EXERCISE DIRECTIONS:
From the entries that follow, copy exactly the lines beginning at the line holding "2H-SiGe by DFT-HSE06" and continuing through the line holding "AgAuCl6 (space group".

RECORDS SUPPLIED:
• • • •

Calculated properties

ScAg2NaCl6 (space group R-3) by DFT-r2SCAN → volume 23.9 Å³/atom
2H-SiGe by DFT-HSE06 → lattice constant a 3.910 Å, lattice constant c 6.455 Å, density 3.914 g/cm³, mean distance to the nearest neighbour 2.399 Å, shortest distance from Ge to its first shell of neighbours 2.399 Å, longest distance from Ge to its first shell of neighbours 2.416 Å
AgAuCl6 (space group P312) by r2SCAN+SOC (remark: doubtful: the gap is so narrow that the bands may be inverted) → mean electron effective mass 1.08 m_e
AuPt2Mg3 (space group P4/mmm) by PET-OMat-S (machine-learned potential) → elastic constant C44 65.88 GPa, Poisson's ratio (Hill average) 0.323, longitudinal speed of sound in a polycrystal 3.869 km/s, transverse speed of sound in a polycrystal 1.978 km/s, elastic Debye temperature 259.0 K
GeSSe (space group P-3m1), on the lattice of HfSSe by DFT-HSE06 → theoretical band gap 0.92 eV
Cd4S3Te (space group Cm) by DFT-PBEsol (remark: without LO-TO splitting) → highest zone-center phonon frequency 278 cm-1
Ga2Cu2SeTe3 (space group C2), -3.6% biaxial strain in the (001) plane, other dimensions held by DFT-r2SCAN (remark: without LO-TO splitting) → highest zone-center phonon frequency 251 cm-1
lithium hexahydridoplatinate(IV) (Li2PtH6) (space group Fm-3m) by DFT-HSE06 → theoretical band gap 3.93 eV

• • • •

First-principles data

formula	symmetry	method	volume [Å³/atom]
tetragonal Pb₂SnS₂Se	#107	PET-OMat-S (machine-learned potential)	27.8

• • • •

SOLUTION FOR THIS EXERCISE:
2H-SiGe by DFT-HSE06 → lattice constant a 3.910 Å, lattice constant c 6.455 Å, density 3.914 g/cm³, mean distance to the nearest neighbour 2.399 Å, shortest distance from Ge to its first shell of neighbours 2.399 Å, longest distance from Ge to its first shell of neighbours 2.416 Å
AgAuCl6 (space group P312) by r2SCAN+SOC (remark: doubtful: the gap is so narrow that the bands may be inverted) → mean electron effective mass 1.08 m_e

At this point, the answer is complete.